Your goal
Please repeat the line that has "N 1.396 2.16 -9.179" and all lines after it, exactly as they appear, through the end of the entries.

Collected data
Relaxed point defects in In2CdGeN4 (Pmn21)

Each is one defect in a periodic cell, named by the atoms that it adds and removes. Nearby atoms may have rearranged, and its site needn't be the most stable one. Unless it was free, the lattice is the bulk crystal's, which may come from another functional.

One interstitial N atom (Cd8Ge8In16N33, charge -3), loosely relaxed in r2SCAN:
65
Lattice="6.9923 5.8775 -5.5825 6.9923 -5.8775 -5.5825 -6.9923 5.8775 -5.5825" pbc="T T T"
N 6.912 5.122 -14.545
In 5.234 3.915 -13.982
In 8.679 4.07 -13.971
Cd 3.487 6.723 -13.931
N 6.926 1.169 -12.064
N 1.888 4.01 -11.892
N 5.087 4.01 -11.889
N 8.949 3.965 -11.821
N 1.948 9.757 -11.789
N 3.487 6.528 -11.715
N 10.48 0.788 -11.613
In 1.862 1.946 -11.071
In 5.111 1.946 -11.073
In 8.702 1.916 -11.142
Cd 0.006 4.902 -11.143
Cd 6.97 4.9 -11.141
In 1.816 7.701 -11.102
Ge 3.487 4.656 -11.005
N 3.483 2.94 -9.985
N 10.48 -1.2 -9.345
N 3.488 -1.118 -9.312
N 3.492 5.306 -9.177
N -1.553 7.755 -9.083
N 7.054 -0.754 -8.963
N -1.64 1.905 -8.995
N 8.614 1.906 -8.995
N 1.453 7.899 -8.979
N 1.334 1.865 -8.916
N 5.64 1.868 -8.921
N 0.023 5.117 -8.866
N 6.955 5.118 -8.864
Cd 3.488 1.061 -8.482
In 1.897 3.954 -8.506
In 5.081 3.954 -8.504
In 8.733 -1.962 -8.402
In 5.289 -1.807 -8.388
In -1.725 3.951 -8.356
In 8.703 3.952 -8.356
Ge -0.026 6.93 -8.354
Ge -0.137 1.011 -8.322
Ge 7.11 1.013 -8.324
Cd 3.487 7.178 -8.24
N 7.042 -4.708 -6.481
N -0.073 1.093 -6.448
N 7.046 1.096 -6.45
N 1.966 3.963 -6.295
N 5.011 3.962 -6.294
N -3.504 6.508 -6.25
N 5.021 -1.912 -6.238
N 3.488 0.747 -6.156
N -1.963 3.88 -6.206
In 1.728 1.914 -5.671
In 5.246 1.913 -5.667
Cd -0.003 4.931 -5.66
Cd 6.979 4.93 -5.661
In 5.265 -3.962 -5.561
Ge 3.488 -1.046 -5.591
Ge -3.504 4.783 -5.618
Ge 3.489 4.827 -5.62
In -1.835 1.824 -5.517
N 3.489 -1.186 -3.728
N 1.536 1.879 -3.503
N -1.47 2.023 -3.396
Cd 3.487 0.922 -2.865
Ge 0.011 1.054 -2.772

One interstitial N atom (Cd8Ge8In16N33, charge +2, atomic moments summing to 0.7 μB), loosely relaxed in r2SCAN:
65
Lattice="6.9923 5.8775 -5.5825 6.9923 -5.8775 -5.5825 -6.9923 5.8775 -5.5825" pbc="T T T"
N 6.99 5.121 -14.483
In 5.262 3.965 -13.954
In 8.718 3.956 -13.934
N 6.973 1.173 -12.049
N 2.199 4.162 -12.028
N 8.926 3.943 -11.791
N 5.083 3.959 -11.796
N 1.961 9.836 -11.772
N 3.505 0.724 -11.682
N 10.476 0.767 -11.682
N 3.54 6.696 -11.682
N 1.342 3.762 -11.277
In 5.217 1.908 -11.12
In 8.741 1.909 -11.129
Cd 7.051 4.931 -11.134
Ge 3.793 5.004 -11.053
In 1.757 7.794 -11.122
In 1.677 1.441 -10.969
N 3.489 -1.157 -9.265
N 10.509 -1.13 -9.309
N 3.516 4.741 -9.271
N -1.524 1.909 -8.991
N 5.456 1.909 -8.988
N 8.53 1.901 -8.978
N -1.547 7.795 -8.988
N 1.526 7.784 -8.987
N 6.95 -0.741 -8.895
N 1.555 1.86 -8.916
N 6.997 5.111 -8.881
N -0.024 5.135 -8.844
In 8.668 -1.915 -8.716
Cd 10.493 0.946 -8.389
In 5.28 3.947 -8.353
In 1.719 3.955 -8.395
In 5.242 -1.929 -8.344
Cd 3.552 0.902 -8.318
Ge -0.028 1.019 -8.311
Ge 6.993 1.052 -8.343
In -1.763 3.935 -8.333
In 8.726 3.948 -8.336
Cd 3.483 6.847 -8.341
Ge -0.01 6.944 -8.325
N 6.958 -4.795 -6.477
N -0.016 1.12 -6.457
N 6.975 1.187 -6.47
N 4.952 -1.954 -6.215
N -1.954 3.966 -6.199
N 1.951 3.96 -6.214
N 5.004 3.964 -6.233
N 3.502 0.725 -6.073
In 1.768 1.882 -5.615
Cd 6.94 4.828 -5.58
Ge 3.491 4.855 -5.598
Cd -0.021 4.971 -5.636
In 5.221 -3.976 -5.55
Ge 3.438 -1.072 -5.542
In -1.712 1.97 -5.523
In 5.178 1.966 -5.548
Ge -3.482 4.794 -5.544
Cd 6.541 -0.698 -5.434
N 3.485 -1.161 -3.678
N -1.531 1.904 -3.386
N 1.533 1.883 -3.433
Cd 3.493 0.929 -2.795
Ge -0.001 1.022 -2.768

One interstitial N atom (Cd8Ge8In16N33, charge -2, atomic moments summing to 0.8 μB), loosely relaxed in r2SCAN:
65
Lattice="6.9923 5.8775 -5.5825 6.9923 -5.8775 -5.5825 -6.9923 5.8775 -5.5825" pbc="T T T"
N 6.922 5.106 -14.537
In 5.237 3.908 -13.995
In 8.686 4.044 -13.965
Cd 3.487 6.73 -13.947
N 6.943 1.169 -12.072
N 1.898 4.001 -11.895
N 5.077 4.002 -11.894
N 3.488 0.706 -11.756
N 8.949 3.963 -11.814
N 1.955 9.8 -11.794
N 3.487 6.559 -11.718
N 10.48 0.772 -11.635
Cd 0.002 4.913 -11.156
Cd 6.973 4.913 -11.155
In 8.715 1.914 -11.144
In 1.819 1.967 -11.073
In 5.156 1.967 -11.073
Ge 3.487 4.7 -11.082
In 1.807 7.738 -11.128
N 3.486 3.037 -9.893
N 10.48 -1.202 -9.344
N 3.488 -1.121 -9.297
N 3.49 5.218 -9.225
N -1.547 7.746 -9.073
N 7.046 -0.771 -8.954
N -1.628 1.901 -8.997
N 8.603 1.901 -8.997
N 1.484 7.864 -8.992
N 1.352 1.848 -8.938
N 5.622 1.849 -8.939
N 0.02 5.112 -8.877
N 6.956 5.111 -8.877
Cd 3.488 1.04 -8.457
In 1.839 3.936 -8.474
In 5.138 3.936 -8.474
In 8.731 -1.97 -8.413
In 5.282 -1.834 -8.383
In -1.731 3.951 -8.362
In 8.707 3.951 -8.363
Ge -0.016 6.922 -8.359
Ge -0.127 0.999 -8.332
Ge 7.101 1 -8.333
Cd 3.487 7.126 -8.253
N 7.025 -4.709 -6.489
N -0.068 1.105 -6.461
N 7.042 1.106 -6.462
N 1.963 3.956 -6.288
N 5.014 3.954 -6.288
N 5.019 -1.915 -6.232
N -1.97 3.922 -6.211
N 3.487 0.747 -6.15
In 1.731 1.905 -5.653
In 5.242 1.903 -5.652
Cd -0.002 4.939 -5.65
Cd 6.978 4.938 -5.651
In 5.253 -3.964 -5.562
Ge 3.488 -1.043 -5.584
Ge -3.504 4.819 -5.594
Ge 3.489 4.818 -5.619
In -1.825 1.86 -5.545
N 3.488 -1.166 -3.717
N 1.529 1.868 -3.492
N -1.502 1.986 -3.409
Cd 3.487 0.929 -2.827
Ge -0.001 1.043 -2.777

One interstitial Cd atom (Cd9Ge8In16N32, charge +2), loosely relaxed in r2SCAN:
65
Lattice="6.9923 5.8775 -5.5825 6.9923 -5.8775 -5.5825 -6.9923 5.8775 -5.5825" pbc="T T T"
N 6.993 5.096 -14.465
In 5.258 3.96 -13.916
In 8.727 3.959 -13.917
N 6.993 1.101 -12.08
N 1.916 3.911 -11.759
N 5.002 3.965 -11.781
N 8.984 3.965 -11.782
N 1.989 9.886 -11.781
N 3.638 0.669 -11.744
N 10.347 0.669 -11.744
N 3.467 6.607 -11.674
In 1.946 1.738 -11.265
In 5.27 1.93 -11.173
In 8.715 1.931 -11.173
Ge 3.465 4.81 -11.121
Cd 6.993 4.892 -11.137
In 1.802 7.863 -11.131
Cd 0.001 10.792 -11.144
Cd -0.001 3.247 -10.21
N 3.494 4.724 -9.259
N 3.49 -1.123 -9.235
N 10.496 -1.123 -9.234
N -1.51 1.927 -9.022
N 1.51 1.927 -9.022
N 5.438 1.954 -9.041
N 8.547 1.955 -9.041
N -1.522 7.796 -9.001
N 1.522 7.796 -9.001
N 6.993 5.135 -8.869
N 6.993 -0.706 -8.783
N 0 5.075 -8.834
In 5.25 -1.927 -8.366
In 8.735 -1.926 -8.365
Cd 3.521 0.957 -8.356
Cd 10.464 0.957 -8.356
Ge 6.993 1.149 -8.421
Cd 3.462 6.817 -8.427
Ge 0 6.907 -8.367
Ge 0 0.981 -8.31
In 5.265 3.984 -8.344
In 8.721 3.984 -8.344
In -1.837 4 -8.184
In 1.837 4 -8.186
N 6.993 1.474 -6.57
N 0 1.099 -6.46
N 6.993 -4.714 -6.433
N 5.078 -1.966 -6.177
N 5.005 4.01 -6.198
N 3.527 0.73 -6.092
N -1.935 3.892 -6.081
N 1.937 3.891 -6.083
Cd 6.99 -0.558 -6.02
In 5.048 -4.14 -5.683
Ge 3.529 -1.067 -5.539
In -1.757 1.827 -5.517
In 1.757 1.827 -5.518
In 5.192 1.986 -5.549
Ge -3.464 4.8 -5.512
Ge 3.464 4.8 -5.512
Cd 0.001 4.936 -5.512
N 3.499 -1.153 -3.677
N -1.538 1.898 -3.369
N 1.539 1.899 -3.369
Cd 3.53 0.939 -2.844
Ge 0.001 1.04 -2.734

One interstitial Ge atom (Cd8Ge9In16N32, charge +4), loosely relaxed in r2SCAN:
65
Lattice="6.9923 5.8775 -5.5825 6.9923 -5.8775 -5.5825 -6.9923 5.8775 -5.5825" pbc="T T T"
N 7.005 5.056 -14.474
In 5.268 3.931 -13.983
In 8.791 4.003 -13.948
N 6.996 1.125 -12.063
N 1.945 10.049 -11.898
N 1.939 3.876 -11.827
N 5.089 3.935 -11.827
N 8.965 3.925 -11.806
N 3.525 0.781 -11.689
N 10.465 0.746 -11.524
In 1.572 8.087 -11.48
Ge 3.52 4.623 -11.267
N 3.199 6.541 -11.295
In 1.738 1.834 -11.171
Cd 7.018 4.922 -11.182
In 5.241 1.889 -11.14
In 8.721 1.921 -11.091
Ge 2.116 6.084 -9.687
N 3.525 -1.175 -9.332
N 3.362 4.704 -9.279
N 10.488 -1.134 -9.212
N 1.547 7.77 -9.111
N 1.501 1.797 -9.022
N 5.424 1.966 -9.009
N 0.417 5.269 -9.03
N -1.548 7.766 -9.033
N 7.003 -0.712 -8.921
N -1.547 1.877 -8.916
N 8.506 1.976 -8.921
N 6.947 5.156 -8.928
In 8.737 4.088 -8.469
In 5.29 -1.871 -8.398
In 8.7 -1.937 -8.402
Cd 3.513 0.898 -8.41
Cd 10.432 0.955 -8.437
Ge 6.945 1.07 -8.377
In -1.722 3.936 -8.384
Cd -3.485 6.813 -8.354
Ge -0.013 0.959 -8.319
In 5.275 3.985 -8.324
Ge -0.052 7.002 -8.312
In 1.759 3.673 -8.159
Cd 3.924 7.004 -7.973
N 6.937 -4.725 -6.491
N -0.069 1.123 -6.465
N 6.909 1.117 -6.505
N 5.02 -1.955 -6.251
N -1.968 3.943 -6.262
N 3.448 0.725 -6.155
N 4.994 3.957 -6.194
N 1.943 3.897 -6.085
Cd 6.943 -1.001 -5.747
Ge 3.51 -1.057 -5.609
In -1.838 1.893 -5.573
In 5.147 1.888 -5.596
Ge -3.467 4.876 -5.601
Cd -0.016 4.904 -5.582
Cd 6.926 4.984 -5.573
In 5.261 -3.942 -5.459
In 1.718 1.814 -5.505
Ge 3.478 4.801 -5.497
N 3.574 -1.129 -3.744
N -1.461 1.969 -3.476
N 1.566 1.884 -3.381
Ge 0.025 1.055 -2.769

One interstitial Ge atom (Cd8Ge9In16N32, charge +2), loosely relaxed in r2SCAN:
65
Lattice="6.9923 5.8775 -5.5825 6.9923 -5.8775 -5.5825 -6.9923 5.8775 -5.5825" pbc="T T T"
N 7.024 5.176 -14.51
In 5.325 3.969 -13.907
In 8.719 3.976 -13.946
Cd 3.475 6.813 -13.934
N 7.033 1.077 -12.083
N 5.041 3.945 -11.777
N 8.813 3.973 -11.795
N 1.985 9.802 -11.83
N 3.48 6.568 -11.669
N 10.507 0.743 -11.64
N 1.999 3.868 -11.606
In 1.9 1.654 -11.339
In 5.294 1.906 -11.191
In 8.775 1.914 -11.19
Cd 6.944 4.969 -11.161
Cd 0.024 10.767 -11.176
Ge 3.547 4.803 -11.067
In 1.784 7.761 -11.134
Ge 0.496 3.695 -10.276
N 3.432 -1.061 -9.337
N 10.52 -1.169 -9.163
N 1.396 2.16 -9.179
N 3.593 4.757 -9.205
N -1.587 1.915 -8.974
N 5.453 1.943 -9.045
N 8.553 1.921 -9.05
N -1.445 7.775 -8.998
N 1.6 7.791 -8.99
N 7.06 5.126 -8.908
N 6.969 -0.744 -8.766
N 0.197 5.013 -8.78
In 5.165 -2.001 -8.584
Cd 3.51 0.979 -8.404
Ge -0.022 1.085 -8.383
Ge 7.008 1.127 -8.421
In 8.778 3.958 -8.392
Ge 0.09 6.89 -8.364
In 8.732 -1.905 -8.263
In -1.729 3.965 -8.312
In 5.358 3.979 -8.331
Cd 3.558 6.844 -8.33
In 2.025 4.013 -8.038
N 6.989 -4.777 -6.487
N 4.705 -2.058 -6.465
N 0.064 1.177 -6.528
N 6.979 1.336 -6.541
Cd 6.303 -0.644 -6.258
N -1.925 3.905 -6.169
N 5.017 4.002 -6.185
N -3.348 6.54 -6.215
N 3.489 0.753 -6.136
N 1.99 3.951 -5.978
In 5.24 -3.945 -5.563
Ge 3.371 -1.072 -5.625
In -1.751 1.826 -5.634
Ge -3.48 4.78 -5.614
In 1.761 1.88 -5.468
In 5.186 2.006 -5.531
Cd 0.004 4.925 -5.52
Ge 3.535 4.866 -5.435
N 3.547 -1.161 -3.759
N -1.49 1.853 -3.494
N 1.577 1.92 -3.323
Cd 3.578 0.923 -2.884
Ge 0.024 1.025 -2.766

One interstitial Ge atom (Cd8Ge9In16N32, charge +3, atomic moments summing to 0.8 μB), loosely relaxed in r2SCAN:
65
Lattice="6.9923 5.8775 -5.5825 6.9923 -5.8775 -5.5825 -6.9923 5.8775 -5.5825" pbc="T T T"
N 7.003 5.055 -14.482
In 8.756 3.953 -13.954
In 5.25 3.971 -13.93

Answer space
N 1.396 2.16 -9.179
N 3.593 4.757 -9.205
N -1.587 1.915 -8.974
N 5.453 1.943 -9.045
N 8.553 1.921 -9.05
N -1.445 7.775 -8.998
N 1.6 7.791 -8.99
N 7.06 5.126 -8.908
N 6.969 -0.744 -8.766
N 0.197 5.013 -8.78
In 5.165 -2.001 -8.584
Cd 3.51 0.979 -8.404
Ge -0.022 1.085 -8.383
Ge 7.008 1.127 -8.421
In 8.778 3.958 -8.392
Ge 0.09 6.89 -8.364
In 8.732 -1.905 -8.263
In -1.729 3.965 -8.312
In 5.358 3.979 -8.331
Cd 3.558 6.844 -8.33
In 2.025 4.013 -8.038
N 6.989 -4.777 -6.487
N 4.705 -2.058 -6.465
N 0.064 1.177 -6.528
N 6.979 1.336 -6.541
Cd 6.303 -0.644 -6.258
N -1.925 3.905 -6.169
N 5.017 4.002 -6.185
N -3.348 6.54 -6.215
N 3.489 0.753 -6.136
N 1.99 3.951 -5.978
In 5.24 -3.945 -5.563
Ge 3.371 -1.072 -5.625
In -1.751 1.826 -5.634
Ge -3.48 4.78 -5.614
In 1.761 1.88 -5.468
In 5.186 2.006 -5.531
Cd 0.004 4.925 -5.52
Ge 3.535 4.866 -5.435
N 3.547 -1.161 -3.759
N -1.49 1.853 -3.494
N 1.577 1.92 -3.323
Cd 3.578 0.923 -2.884
Ge 0.024 1.025 -2.766

One interstitial Ge atom (Cd8Ge9In16N32, charge +3, atomic moments summing to 0.8 μB), loosely relaxed in r2SCAN:
65
Lattice="6.9923 5.8775 -5.5825 6.9923 -5.8775 -5.5825 -6.9923 5.8775 -5.5825" pbc="T T T"
N 7.003 5.055 -14.482
In 8.756 3.953 -13.954
In 5.25 3.971 -13.93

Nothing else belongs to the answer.